Treat the line containing "Cc; a 6.937, b" as the last one, and return every line exactly from the first line of the material below up to it.

*** Supplied records Section Begins ***

# Ordering by a cluster expansion and Monte Carlo: Sr2CdSi6Pb3O18

DFT here is VASP in r²SCAN+rVV10.

## The cells

The lattice of Sr2CdSi6Pb3O18 (F2), in its primitive cell (Å, degrees and fractional coordinates), with the shared sites' fillings Sr 0.333, Cd 0.167, Pb 0.5
Cc; a 6.937, b 6.950, c 9.678, α 95.6, β 69.0, γ 105.7
Sr/Cd/Pb 0.711 0.585 0.162
Sr/Cd/Pb 0.867 0.750 0.500
Si 0.779 0.126 0.213
Si 0.887 0.239 0.483
O 0.727 0.929 0.118
O 0.590 0.236 0.243
O 0.016 0.645 0.242
O 0.110 0.376 0.365
O 0.959 0.117 0.579
O 0.794 0.075 0.370
Sr/Cd/Pb 0.514 0.427 0.844
Sr/Cd/Pb 0.358 0.927 0.156
Si 0.341 0.969 0.797
Si 0.137 0.469 0.203
O 0.257 0.145 0.758
O 0.483 0.049 0.898
O 0.845 0.429 0.882
O 0.381 0.549 0.102
O 0.011 0.279 0.126
O 0.138 0.779 0.874
Sr/Cd/Pb 0.367 0.250 0.500
Sr/Cd/Pb 0.873 0.085 0.838
Si 0.370 0.739 0.517
Si 0.991 0.626 0.787
O 0.286 0.866 0.434
O 0.475 0.876 0.635
O 0.720 0.366 0.566
O 0.833 0.736 0.757
O 0.164 0.575 0.630
O 0.538 0.617 0.421

The last line of VASP's OSZICAR on the fine mesh, in eV for the primitive cell
F2-1, 30 atoms: 1 F= -.46247884E+03 E0= -.46247884E+03  d E =-.189892E-29
F2-3, 60 atoms: 1 F= -.92482912E+03 E0= -.92482912E+03  d E =-.640091E-28
F2-21, 60 atoms: 1 F= -.92466089E+03 E0= -.92466089E+03  d E =-.176471E-73
O4, 30 atoms: 1 F= -.46230445E+03 E0= -.46230445E+03  d E =-.682200E-52
O5, 30 atoms: 1 F= -.46230072E+03 E0= -.46230072E+03  d E =-.148892E-37
F2-81, 60 atoms: 1 F= -.92443194E+03 E0= -.92443194E+03  d E =-.375160E-29
O7, 30 atoms: 1 F= -.46207871E+03 E0= -.46207871E+03  d E =-.279158E-39
O8, 30 atoms: 1 F= -.46205942E+03 E0= -.46205942E+03  d E =-.321888-132
O9, 30 atoms: 1 F= -.46205849E+03 E0= -.46205849E+03  d E =-.263263-139
O10, 30 atoms: 1 F= -.46205371E+03 E0= -.46205371E+03  d E =-.940118E-19
O11, 30 atoms: 1 F= -.46204871E+03 E0= -.46204871E+03  d E =-.796671E-97
O12, 30 atoms: 1 F= -.46202454E+03 E0= -.46202454E+03  d E =-.591733E-19
O13, 30 atoms: 1 F= -.46199200E+03 E0= -.46199200E+03  d E =-.688209E-22
O14, 30 atoms: 1 F= -.46193333E+03 E0= -.46193333E+03  d E =-.284729E-98
O15, 30 atoms: 1 F= -.46193317E+03 E0= -.46193317E+03  d E =-.364162-146
O16, 30 atoms: 1 F= -.46188688E+03 E0= -.46188688E+03  d E =-.399674-142
O17, 30 atoms: 1 F= -.46186030E+03 E0= -.46186030E+03  d E =-.130539E-25
O18, 30 atoms: 1 F= -.46184562E+03 E0= -.46184562E+03  d E =-.583754-114

Orderings in DFT, in meV per atom from the lowest. Those without an earlier name are named O with their rank
| Ordering | Atoms | Space group | Volume (Å³/atom) | Gap in r²SCAN+rVV10 (eV) | DFT | Predicted with it left out |
| --- | --- | --- | --- | --- | --- | --- |
| F2-1 | 30 | P1 | 13.83 | 3.719 | 0.00 | 1.60 |
| F2-3 | 60 | P1 | 13.89 | 3.822 | 2.14 | 3.22 |
| F2-21 | 60 | P1 | 13.86 | 3.856 | 4.95 | 4.55 |
| O4 | 30 | P1 | 13.76 | 3.886 | 5.81 | 4.93 |
| O5 | 30 | P1 | 13.75 | 3.821 | 5.94 | 5.80 |
| F2-81 | 60 | P1 | 13.87 | 3.853 | 8.76 | 9.34 |
| O7 | 30 | P1 | 14.12 | 4.213 | 13.34 | 13.00 |
| O8 | 30 | P1 | 13.82 | 3.789 | 13.98 | 13.98 |
| O9 | 30 | P1 | 13.82 | 3.893 | 14.01 | 14.21 |
| O10 | 30 | P1 | 13.80 | 3.833 | 14.17 | 14.45 |
| O11 | 30 | P1 | 13.80 | 3.751 | 14.34 | 14.32 |
| O12 | 30 | P1 | 14.07 | 3.980 | 15.14 | 13.98 |
| O13 | 30 | P1 | 13.96 | 3.893 | 16.23 | 16.26 |
| O14 | 30 | P1 | 13.80 | 3.725 | 18.18 | 16.75 |
| O15 | 30 | P1 | 13.78 | 3.702 | 18.19 | 19.13 |
| O16 | 30 | P1 | 13.95 | 3.850 | 19.73 | 16.32 |
| O17 | 30 | P1 | 13.76 | 4.186 | 20.62 | 25.38 |
| O18 | 30 | P1 | 14.00 | 3.660 | 21.11 | 19.78 |

## The lowest new orderings as DFT relaxed them

O4: a 6.889, b 6.911, c 9.515, α 83.5, β 70.5, γ 75.2
Sr 0.887 0.394 0.859
Sr 0.358 0.249 0.491
Si 0.003 0.854 0.799
Si 0.363 0.766 0.518
O 0.856 0.037 0.905
O 0.848 0.744 0.760
O 0.271 0.340 0.753
O 0.480 0.624 0.634
O 0.523 0.894 0.415
O 0.166 0.923 0.639
Pb 0.345 0.601 0.149
Pb 0.528 0.059 0.837
Si 0.120 0.059 0.200
Si 0.359 0.515 0.791
O 0.989 0.890 0.221
O 0.368 0.967 0.113
O 0.712 0.603 0.116
O 0.509 0.422 0.892
O 0.158 0.693 0.881
O 0.011 0.265 0.118
Pb 0.865 0.745 0.500
Cd 0.687 0.935 0.165
Si 0.877 0.260 0.487
Si 0.769 0.397 0.209
O 0.713 0.123 0.569
O 0.098 0.133 0.365
O 0.276 0.635 0.433
O 0.594 0.273 0.222
O 0.775 0.431 0.375
O 0.954 0.373 0.588
Energy 5.81 meV per atom.

O5: a 6.898, b 6.895, c 9.713, α 86.2, β 67.5, γ 75.2
Cd 0.851 0.436 0.835
Sr 0.352 0.245 0.505
Si 0.984 0.896 0.793
Si 0.366 0.759 0.514
O 0.833 0.102 0.886
O 0.821 0.772 0.781
O 0.212 0.383 0.774
O 0.462 0.626 0.634
O 0.539 0.876 0.414
O 0.157 0.934 0.628
Pb 0.366 0.556 0.163
Pb 0.499 0.095 0.851
Si 0.150 0.018 0.209
Si 0.321 0.552 0.799
O 0.025 0.842 0.245
O 0.401 0.927 0.108
O 0.758 0.537 0.095
O 0.481 0.460 0.886
O 0.133 0.760 0.882
O 0.038 0.195 0.119
Pb 0.852 0.758 0.506
Sr 0.743 0.895 0.143
Si 0.876 0.271 0.482
Si 0.798 0.354 0.201
O 0.699 0.145 0.568
O 0.112 0.126 0.367
O 0.284 0.623 0.431
O 0.604 0.245 0.241
O 0.803 0.425 0.360
O 0.941 0.392 0.585
Energy 5.94 meV per atom.

O7: a 6.932, b 6.974, c 9.737, α 84.8, β 69.2, γ 74.2
Sr 0.856 0.441 0.836
Sr 0.356 0.249 0.501
Si 0.999 0.892 0.775
Si 0.384 0.758 0.517
O 0.850 0.089 0.869
O 0.846 0.783 0.735
O 0.246 0.364 0.757
O 0.477 0.621 0.639
O 0.563 0.870 0.423
O 0.186 0.938 0.625
Pb 0.340 0.570 0.171
Pb 0.521 0.090 0.835
Si 0.131 0.025 0.224
Si 0.332 0.538 0.794
O 0.998 0.857 0.277
O 0.373 0.918 0.127
O 0.722 0.536 0.104
O 0.474 0.451 0.897
O 0.128 0.731 0.870
O 0.013 0.196 0.129
Cd 0.870 0.759 0.505
Pb 0.720 0.893 0.165
Si 0.875 0.283 0.481
Si 0.774 0.349 0.206
O 0.715 0.150 0.574
O 0.109 0.142 0.370
O 0.294 0.635 0.433
O 0.588 0.236 0.241
O 0.776 0.421 0.362
O 0.946 0.422 0.566
Energy 13.34 meV per atom.

O8: a 6.884, b 6.916, c 9.568, α 83.9, β 70.0, γ 75.6
Pb 0.883 0.398 0.846
Sr 0.363 0.251 0.488
Si 0.995 0.854 0.798
Si 0.361 0.767 0.518
O 0.854 0.035 0.908
O 0.832 0.752 0.760
O 0.281 0.334 0.749
O 0.478 0.628 0.635
O 0.523 0.894 0.416
O 0.162 0.923 0.640
Pb 0.355 0.594 0.151
Sr 0.520 0.060 0.842
Si 0.125 0.059 0.201
Si 0.356 0.517 0.790
O 0.988 0.893 0.226
O 0.370 0.967 0.106
O 0.710 0.608 0.130
O 0.501 0.436 0.893
O 0.150 0.693 0.877
O 0.020 0.266 0.123
Pb 0.860 0.753 0.492
Cd 0.693 0.938 0.162
Si 0.880 0.253 0.488
Si 0.776 0.396 0.209
O 0.718 0.113 0.568
O 0.106 0.131 0.366
O 0.275 0.633 0.435
O 0.599 0.272 0.220
O 0.776 0.422 0.379
O 0.953 0.367 0.590
Energy 13.98 meV per atom.

O9: a 6.902, b 6.902, c 9.569, α 83.5, β 69.9, γ 75.6
Pb 0.882 0.397 0.845
Pb 0.371 0.252 0.489
Si 0.992 0.853 0.799
Si 0.355 0.772 0.518
O 0.850 0.033 0.909
O 0.831 0.751 0.759
O 0.278 0.334 0.753
O 0.475 0.630 0.632
O 0.523 0.894 0.415
O 0.158 0.925 0.641
Pb 0.358 0.592 0.153
Sr 0.518 0.059 0.843
Si 0.124 0.052 0.203
Si 0.355 0.519 0.790
O 0.988 0.885 0.229
O 0.369 0.961 0.109
O 0.717 0.608 0.126
O 0.502 0.438 0.892
O 0.149 0.694 0.877
O 0.025 0.261 0.122
Sr 0.855 0.744 0.493
Cd 0.695 0.937 0.162
Si 0.880 0.255 0.487
Si 0.785 0.396 0.207
O 0.713 0.119 0.568
O 0.101 0.125 0.369
O 0.264 0.645 0.434
O 0.610 0.270 0.219
O 0.789 0.430 0.374
O 0.947 0.375 0.589
Energy 14.01 meV per atom.

O10: a 6.871, b 6.919, c 9.724, α 85.9, β 67.8, γ 75.3
Cd 0.861 0.438 0.834
Pb 0.357 0.250 0.503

*** Supplied records Section Ends ***

*Solution to this task*
# Ordering by a cluster expansion and Monte Carlo: Sr2CdSi6Pb3O18

DFT here is VASP in r²SCAN+rVV10.

## The cells

The lattice of Sr2CdSi6Pb3O18 (F2), in its primitive cell (Å, degrees and fractional coordinates), with the shared sites' fillings Sr 0.333, Cd 0.167, Pb 0.5
Cc; a 6.937, b 6.950, c 9.678, α 95.6, β 69.0, γ 105.7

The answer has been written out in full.